• [ACTIVITY]: What do the lines say from the start of the entries through the one containing "gas-phase dissociative ionization"? Repeat them exactly.

____________________

Simulation summary

compound	space group	case	method	remark	result
amorphous In-Ga-Zn oxide (In:Ga:Zn = 5:1:3)	-	In atom (bonded to 6 O; 2.68 Å from the defect) at interstitial H (charge +1; as a hydroxyl; nearest metals In at 2.5 Å, In at 2.6 Å, In at 2.7 Å, In at 2.7 Å and In at 3.0 Å)	r²SCAN	not checked against measurements; a learned potential made the glass; without the cell's charged background, about 0.2 eV higher per unit of positive charge; with the core hole its sign may differ	initial-state In 1s binding energy relative to the average for indium in the defect-free film 0.42 eV; initial-state In 1s core-level binding energy shift relative to the same atom in the defect-free structure 0.28 eV
lithium metatantalate (LiTaO₃)	#161	LiNbO₃-type crystal, [0001] compressive loading, cell otherwise free to relax	GGA-PBEsol	-	σ_true (compression positive) at compressive strain ε = 12% 26.5 GPa
gas-phase dissociative ionization e⁻ + GeH2(tBu) → GeH(tBu) + H⁺ + 2 e⁻	-	-	ωB97M-V//ωB97X-D3(BJ)	not checked against measurements	thermodynamic threshold (T = 0 K) 15.81 eV
cyclo[CH(SiI₂)CHCHCHCH](ads) → cyclo[CH(SiI)CHCHCHCH](ads) + I(ads) over Si-terminated NiSi₂ (111)	-	-	harmonic transition-state theory on optB88-vdW//rev-vdW-DF2	the same calculation in rev-vdW-DF2 missed its lab check on barriers	decadic logarithm of the forward rate coefficient in s⁻¹ at 200 °C 7.2; decadic logarithm of the forward rate coefficient in s⁻¹ at 300 °C 8.2; decadic logarithm of the forward rate coefficient in s⁻¹ at 400 °C 8.9; base-10 logarithm of the per-site reverse rate constant in s⁻¹ at 300 °C and unit coverages 7.8
breaking of the Si-N bond by HF₂⁻(aq) in SiN_x modeled as the cluster Si(NH₂)₂F-NHSiH₃	-	1 further explicit water, etchant at 1 mol/L, associative path	ωB97M-V/SMD//B3LYP-D4	this method missed its lab check; probably overstates the barrier, as another protonated group would leave first; with so few waters the separated reactants lie too high, so the etchant seems too reactive; ωB97M-V's Si-N barriers are far below those from measured etch rates	gas-phase electronic component of the free-energy barrier at 25 °C 38.7 kJ/mol; implicit solvation term in ΔG‡ (25 °C) 13.2 kJ/mol; contribution of the zero-point energy change to the free energy of activation at 25 °C -8.2 kJ/mol; thermal enthalpy contribution to ΔG‡ at 25 °C -3.2 kJ/mol; -TΔS term in the Gibbs free energy barrier at 25 °C 7.3 kJ/mol
wurtzite AlN	P63mc	C on N's site, charge +2, spin 1/2, about Cs symmetry, nucleus: Al with 3 N at 1.81 Å and 1 C at 2.00 Å, 2.0 Å from the atom with the most spin	DD-PBE0 on HSE06 geometries	this charge is never the stable one; the ground state is unsure	²⁷Al C_Q 18.6 MHz; net unpaired spin inside the atomic Voronoi polyhedron -0.002 electrons
zinc-blende gallium(III) arsenide	#216	Bi-for-As substitution	r²SCAN	-	Q_Bader(Bi), q = 0 -0.38 e
the reaction CH2C(NH2)NH2* → CH2C(NH)NH2* + H* on Ni/Si-terminated NiSi(111)	-	-	rev-vdW-DF2	this method missed its lab check; the surface itself rearranges	activation energy from the adsorbed reactant 0.72 eV; transition-state energy relative to the gas-phase reactant -1.50 eV
gas-phase reaction SiMe3(OMe) + H2O → SiMe3(OH) + MeOH	-	-	transition-state theory on ωB97M(2)//PBE0-D3(BJ)	not checked against measurements; the barrier from the reactants' complex may be much higher	lg(k′/s⁻¹) at 200 °C and 100 Pa coreactant partial pressure, pseudo-first-order -12.2; lg(k′/s⁻¹) at 300 °C and 100 Pa coreactant partial pressure, pseudo-first-order -9.7; lg(k′/s⁻¹) at 400 °C and 100 Pa coreactant partial pressure, pseudo-first-order -8.0
the aqueous cleavage of the Si-H bond of Si(OH)3-H by F⁻	-	3 further explicit waters, etchant at 1 mol/L, associative path	DLPNO-CCSD(T)/CBS//B3LYP-D4 plus ωB97M-V/SMD solvation	this method missed its lab check; the change with temperature is unreliable	decadic logarithm of the Eyring–Polanyi rate per bond in s⁻¹ at 80 °C with etchant at 1 mol dm⁻³ -0.8
Ta(NH)Br₂* on the N-terminated ε-TaN(101̄1) surface	-	-	rev-vdW-DF2	-	net Bader charge of the adsorbate -0.58 e; work function change upon adsorption at one adsorbate per 1.12 nm² -0.07 eV; top harmonic vibrational frequency of the adsorbed species 3291 cm-1
formation of cyclo[C(CH₂CH₃)CH₂CH₂CH₂CH₂CH]* and H* from cyclo[C(CH₂CH₃)CH₂CH₂CH₂CH₂CH₂]* on the Ru(101̄1) facet	-	-	harmonic transition-state theory on optB88-vdW//rev-vdW-DF2	the same calculation in rev-vdW-DF2 missed its lab check on barriers	decadic logarithm of the forward rate coefficient in s⁻¹ at 200 °C 12.6; decadic logarithm of the forward rate coefficient in s⁻¹ at 300 °C 12.7; decadic logarithm of the forward rate coefficient in s⁻¹ at 400 °C 12.8; base-10 logarithm of the per-site reverse rate constant in s⁻¹ at 300 °C and unit coverages 6.6
Co	P63/mmc	interstitial B, ferromagnetic, most stable site, B next to 6 Co, B taken from α-rhombohedral B	r²SCAN on rescaled RPBE geometries	the same calculation in RPBE missed its lab check on heats of solution; this functional tends to overestimate metals' moments	heat of solution without zero-point correction 0.91 eV
the reaction SiBr2CH3* → CH3* + SiBr2* on Si-terminated tetragonal MoSi2(112)	-	-	harmonic transition-state theory on r²SCAN+rVV10//rev-vdW-DF2	the same calculation in rev-vdW-DF2 missed its lab check on barriers	decadic logarithm of the forward rate coefficient in s⁻¹ at 200 °C -6.7; decadic logarithm of the forward rate coefficient in s⁻¹ at 300 °C -3.3; decadic logarithm of the forward rate coefficient in s⁻¹ at 400 °C -0.9; base-10 logarithm of the per-site reverse rate constant in s⁻¹ at 300 °C and unit coverages -5.3
cobalt disilicide (CoSi₂)	#225	Cu-for-Si substitution	GGA-PBEsol	not checked against measurements	defect formation energy relative to the lowest-energy Cu site at the Co-rich limit where a native defect becomes spontaneous 0.97 eV; defect formation energy relative to the lowest-energy Cu site at the Si-rich limit where a native defect becomes spontaneous 2.25 eV; E_f − E_f,min for Cu sites at mid-range chemical potentials 1.61 eV
wurtzite GaN	P63mc	Si on N's site, charge -1, no free-carrier scattering, 1e20 defects/cm³	HSE06 (partly with r²SCAN force constants) + T-matrix and Boltzmann transport	the same calculation in r2SCAN missed its lab check on dopants that give free carriers; the defect's scattering is probably a little low; the change in the bonds probably reaches beyond the atoms calculated	average defect scattering rate of 1 THz phonons from the force-constant difference alone 0.084 ns⁻¹; average defect scattering rate of 1.5 THz phonons from the force-constant difference alone 0.45 ns⁻¹; average defect scattering rate of 2 THz phonons from the force-constant difference alone 1.6 ns⁻¹; average defect scattering rate of 3 THz phonons from the force-constant difference alone 13 ns⁻¹; average defect scattering rate of 4 THz phonons from the force-constant difference alone 95 ns⁻¹; average defect scattering rate of 6 THz phonons from the force-constant difference alone 72 ns⁻¹
monoclinic gallia	-	Ga self-interstitial paired with an In-for-Ga substitution, +1 charge state, on the gallium site with 6 oxygen neighbors between 1.94 and 2.07 Å	r²SCAN	such values missed their lab check, which had only other elements	initial-state Ga 2p BE shift vs. pristine bulk (one atom at 1.4 Å from the defect center, lower-valued of 2 distinct environments there) 0.25 eV; initial-state Ga 2p core-level binding energy shift relative to the pristine crystal for an atom 1.4 Å from the defect center (higher value of 2 inequivalent site types at that distance) 0.34 eV; ΔE_B(Ga 2p) w.r.t. perfect bulk (initial-state approx., 1 atom, 3.4 Å from defect center) 0.49 eV; ΔE_B(Ga 2p) w.r.t. perfect bulk (initial-state approx., 1 atom, 3.7 Å from defect center) 0.49 eV; ΔE_B(Ga 2p) w.r.t. perfect bulk (initial-state approx., 1 atom, 4.0 Å from defect center) 0.52 eV; ΔE_B(Ga 2p) w.r.t. perfect bulk (initial-state approx., 1 atom, 4.9 Å from defect center) 0.52 eV
H-doped Rh Σ5 (310)[001] symmetric tilt grain boundary (fcc)	-	Γ = 1/0.91 atoms/nm²	r²SCAN	only its sign was checked against measurements	Δ(2γ_int) per solute atom in the Rice-Wang model, solute at its most stable site on either fracture surface (negative = embrittling) -0.55 eV; change in work of separation per unit area (solute at its most stable site on either fracture surface) -0.10 J/m2
hafnium zirconate (HfZrO₄)	#7	Zr vacancy defect paired with an O vacancy defect, polar orthorhombic phase, Hf and Zr in alternate (001) planes, charge -3, spin 1/2, on the O site with 1 Hf and 2 Zr at a mean 2.11 Å, about C1 symmetry, nucleus: O with 1 Zr at 1.92 Å and 1 Hf at 2.00 Å, 4.85 Å from the atom with the most spin	PBEsol on HSE06 geometries	-	¹⁷O isotropic hyperfine coupling constant -8.69 MHz; A_dip(¹⁷O) (A∥ = A_iso + 2A_dip) -1.13 MHz; oxygen-17 quadrupole coupling constant (QCC) -0.86 MHz; net unpaired spin inside the atomic Voronoi polyhedron 0.033 electrons
the reaction Al(CH3)2BrCl* → Al(CH3)2Br* + Cl* on Al-terminated Al3Ta(110)	-	-	RPBE//rev-vdW-DF2	an earlier saddle may be higher	activation energy from the adsorbed reactant 0.73 eV
B- and P-doped silica glass with B:P:Si = 3:2:14 (simulated as Si₂₈B₆P₄O₇₅)	-	reaction B-O + HF → B-F + H-O of one molecule with one B-O bond, for one 1.36 Å bond taken as typical, with O (linking 1 B and 1 Si at 124°) displaced from the attacked B (3-fold coordinated by O)	r²SCAN on r²SCAN+rVV10 geometries	barely checked against measurements; the glass is a bond-switching model; probably about 0.2 eV too low, to judge by coupled cluster on molecules; the attacked bond doesn't fully break	reaction barrier measured from the free molecule and the empty glass 0.95 eV; E_act with respect to the molecule's most favorable state next to the bond 1.27 eV
adsorbate-free monoclinic WO₃(001) surface	-	ordered monolayer of the thiol C6H5F9S (R-SH → RS* + H*, R = 1H,1H,2H,2H-perfluorohexyl, H* on a surface anion), surface density 1.84 molecules per nm², 1 in each cell	rev-vdW-DF2	this kind of calculation missed its lab check; such changes were mostly too negative; protons moved, so the layer isn't quite the equation's product	vacuum level shift ΔE_vac on coating, excluding band bending -0.46 eV
Pt2Al3	P-3m1	jump of one host Al atom into a neighboring Al vacancy, 2.87 Å jump with fractional vector 0.33, 0.67, -0.29, from the 2d Al site to an equivalent one	RPBE + a wind-force scattering model	the same calculation in r2SCAN missed its lab check; its sign is often wrong in transition metals	electromigration wind-force coefficient K, Z*_wind × ρ, with j parallel to the jump vector (negative = force in the direction of electron flow) -75 μΩ·cm
gaseous AlMe2(OSiH3)⁺	-	doublet, cation of: dimethyl(siloxo)aluminium	ωB97X-D3(BJ)	-	highest Hirshfeld spin population on one methyl ligand 0.69; Hirshfeld spin population on the siloxo ligand 0.03
unsupported 6-cation-layer HfO₂ (100) slab cleaved from the antipolar Pbca phase	-	Miller indices referred to a 10.0 × 5.2 × 5.0 Å cell, 2 HF adsorbed per 26 Å² surface cell on each side	r²SCAN+rVV10	not checked against measurements	cation layer 1–2 spacing (surface layer = 1, avg. of both sides) 2.299 angstrom; cation layer 2–3 spacing (surface layer = 1, avg. of both sides) 2.688 angstrom; cation layer 3–4 spacing (surface layer = 1, avg. of both sides) 2.302 angstrom
the aqueous cleavage of the Si-H bond of SiH(GeH3)2-H (a cluster model of SiGe) by F⁻	-	3 further explicit waters, etchant at 1 mol/L, associative path	B3LYP-D4/C-PCM	this method missed its lab check	Gibbs free energy increase at 25 °C between the two points that define the ωB97M-V barrier 129.8 kJ/mol
a-InGaZnO₄ (cooling rate 270 K/ps)	-	Zn atom (bonded to 4 O at 1.90 to 2.31 Å), defect-free quenched configuration #8	r²SCAN with semicore states	such values missed their lab check; a learned potential made the glass	zinc-67 quadrupolar coupling C_Q -35.4 MHz
MoO₃(C₆H₅O)(OH)²⁻ (aq)	-	trigonal bipyramidal, singlet, ligand bound by 1 phenolic O; ligand, in any protonation state: phenolate	B3LYP-D4/C-PCM with no outer waters	-	largest harmonic wavenumber 3791 cm-1
bare α-quartz SiO2(0001), closed by siloxane bridges	-	etch step (*O)4Si + HF(g) + HF(g) → (*O)3SiF + *OH + HF(g) (HF breaking the Si-O back bond, with a second HF as the proton's relay), 1.44 nm² supercell	rev-vdW-DF2//r²SCAN+rVV10	r2SCAN+rVV10 missed its lab check on barriers; a higher saddle may lie on the way; a lower path may exist	forward barrier from the adsorbed state 3.02 eV; relative TS energy (separated reactants = 0) 2.40 eV; energy barrier for the back reaction from the adsorbed product complex 3.09 eV
diamond cubic Si	Fd-3m	Sn on Si's site next to interstitial N, charge +1, atom: Si with 1 N at 1.75 Å, 3 Si at 2.32 to 2.59 Å and 1 Sn at 2.71 Å, 1.8 Å from the defect	PBEsol ΔSCF on r²SCAN geometries	such values missed their lab check; one k-point can split like atoms by about 0.3 eV; the frozen core may make Si's shifts 10 to 20% too large	Si 2p BE shift vs. pristine crystal 1.06 eV
wurtzite GaN with 50% Sc on the cation sublattice	-	(0001) film, equibiaxial strain +3%, one SQS realization (Ga₂₄Sc₂₄N₄₈), single polarization domain	GGA-PBEsol	the same calculation in r2SCAN+rVV10 missed its lab check	out-of-plane d33,f of a substrate-clamped film 38.75 pm/V
amorphous In-Zn oxide (In:Zn = 5:1)	-	O atom (bonded to 3 In and 1 Zn; 3.58 Å from the defect) at interstitial H (charge -1; as a hydroxyl; nearest metals Zn at 2.5 Å, In at 2.6 Å, In at 2.8 Å, In at 2.9 Å and In at 2.9 Å)	r²SCAN	not checked against measurements; a learned potential made the glass; it may ionize in a larger cell; metals trap two of the electrons, and in HSE06 such forms are almost never as stable as charge +1; includes a lasting rearrangement of the glass; without the cell's charged background, about 0.2 eV higher per unit of positive charge; with the core hole its sign may differ	initial-state O 1s binding energy relative to the average for oxygen in the defect-free film -0.07 eV; initial-state O 1s core-level binding energy shift relative to the same atom in the defect-free structure -0.25 eV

____________________

• [EXERCISE ANSWER]:
Simulation summary

compound	space group	case	method	remark	result
amorphous In-Ga-Zn oxide (In:Ga:Zn = 5:1:3)	-	In atom (bonded to 6 O; 2.68 Å from the defect) at interstitial H (charge +1; as a hydroxyl; nearest metals In at 2.5 Å, In at 2.6 Å, In at 2.7 Å, In at 2.7 Å and In at 3.0 Å)	r²SCAN	not checked against measurements; a learned potential made the glass; without the cell's charged background, about 0.2 eV higher per unit of positive charge; with the core hole its sign may differ	initial-state In 1s binding energy relative to the average for indium in the defect-free film 0.42 eV; initial-state In 1s core-level binding energy shift relative to the same atom in the defect-free structure 0.28 eV
lithium metatantalate (LiTaO₃)	#161	LiNbO₃-type crystal, [0001] compressive loading, cell otherwise free to relax	GGA-PBEsol	-	σ_true (compression positive) at compressive strain ε = 12% 26.5 GPa
gas-phase dissociative ionization e⁻ + GeH2(tBu) → GeH(tBu) + H⁺ + 2 e⁻	-	-	ωB97M-V//ωB97X-D3(BJ)	not checked against measurements	thermodynamic threshold (T = 0 K) 15.81 eV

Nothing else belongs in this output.